## [What you are asked to do]
Look through the data below for the line with "middle principal value", and transcribe it exactly together with each line after it up to and including the line with "highest principal value". Give nothing else.

## [Records for this task]
## Ru, Si_Ru
RPBE results
remark: the same calculation in PBEsol missed its lab check
lowest principal value of the elastic dipole (positive if it expands the crystal): -2.4 eV
middle principal value of the elastic dipole (positive if it expands the crystal): -2.4 eV
highest principal value of the elastic dipole (positive if it expands the crystal): -0.8 eV

## AlN:Sc (25 cat%), layered hexagonal structure with the layers fixed flat, lattice-matched in plane to wurtzite (0001), biaxially strained by +2%, one SQS supercell (Al36Sc12N48)
DFT (PBEsol) results
remark: not checked against measurements
energy relative to the wurtzite film: 118.8 meV per formula unit

## aqueous-phase hydrolysis by H2O of the Si–O bond of the SiO_xN_y model cluster Si(NH2)3-OSiH3, associative route in pure H₂O, 3 explicit waters in addition to the reactants
ωB97M-V/SMD//B3LYP-D4 results
remark: this method missed its lab check; probably overstates the barrier, as another protonated group would leave first
gas-phase electronic part of the Gibbs energy barrier at 25 °C: 16.4 kJ/mol
continuum solvation part of the Gibbs energy barrier at 25 °C: 43.0 kJ/mol
zero-point part of the Gibbs energy barrier at 25 °C: 2.9 kJ/mol
thermal enthalpy part of the Gibbs energy barrier at 25 °C: -8.0 kJ/mol
entropic (-TΔS) part of the Gibbs energy barrier at 25 °C: 20.3 kJ/mol

## amorphous In-Ga-Zn-O (In:Ga:Zn = 5:1:6), Zn atom (bonded to 5 O at 1.94 to 2.33 Å), quenched, defect-free, sample ID 1
LAK on r²SCAN geometries results
remark: such values missed their lab check; a learned potential made the glass
quadrupole coupling C_Q of ⁶⁷Zn: -20.8 MHz

## β-Si3N4(0001) functionalized with NH2 at 6.0/nm² and NH at 6.0/nm², band of the C-H stretch of CH3 bonded to N (the highest in wavenumber of 3 such; one mode per cell) at the reacting site after the step N-H* + HfCp(NMe2)3 → N-Hf(C5H5)(NMe2)2* + HNMe2, lateral cell size 1.5 nm²
DFT (PBEsol) results
remark: the product may have lower forms
mean length of the stretching bonds: 1.099 Å

## amorphous InGaZnO4, O atom (bonded to 1 In, 1 Ga and 2 Zn; 3.97 Å from the defect) at an O vacancy holding one H (charge -1; as H on metal; the missing O was bonded to 2 Ga and 1 Zn; nearest metals Zn at 1.6 Å, Ga at 1.8 Å, Ga at 1.9 Å, Zn at 3.2 Å and In at 3.3 Å)
DFT (r2SCAN) results
remark: not checked against measurements; a learned potential made the glass; it may ionize in a larger cell; metals trap two of the electrons, and in HSE06 such forms are almost never as stable as charge +1; without the cell's charged background, about 0.2 eV higher per unit of positive charge; with the core hole its sign may differ
initial-state O 1s binding-energy shift (relative to its element's mean in the defect-free film): 0.10 eV
initial-state O 1s binding-energy shift (relative to the same atom without the defect): -0.07 eV

## 2H-WS2 (P63/mmc), K on W's site
hybrid DFT (HSE06) results
remark: a lower state may be missing
lowest stable charge: -2 e

## nitrogen substituting for oxygen in amorphous indium zinc oxide with In:Zn = 1:3, O site originally coordinated by three Zn (1.93, 1.96, 2.19 Å) and one In (2.17 Å)
DFT (r2SCAN) results
remark: a learned potential made the glass; not checked against measurements, and a related check on crystals missed; the RPA puts such levels lower in energy; one site in one model
transition level below conduction band (+1/-1): 0.25 eV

## [Worked solution]
middle principal value of the elastic dipole (positive if it expands the crystal): -2.4 eV
highest principal value of the elastic dipole (positive if it expands the crystal): -0.8 eV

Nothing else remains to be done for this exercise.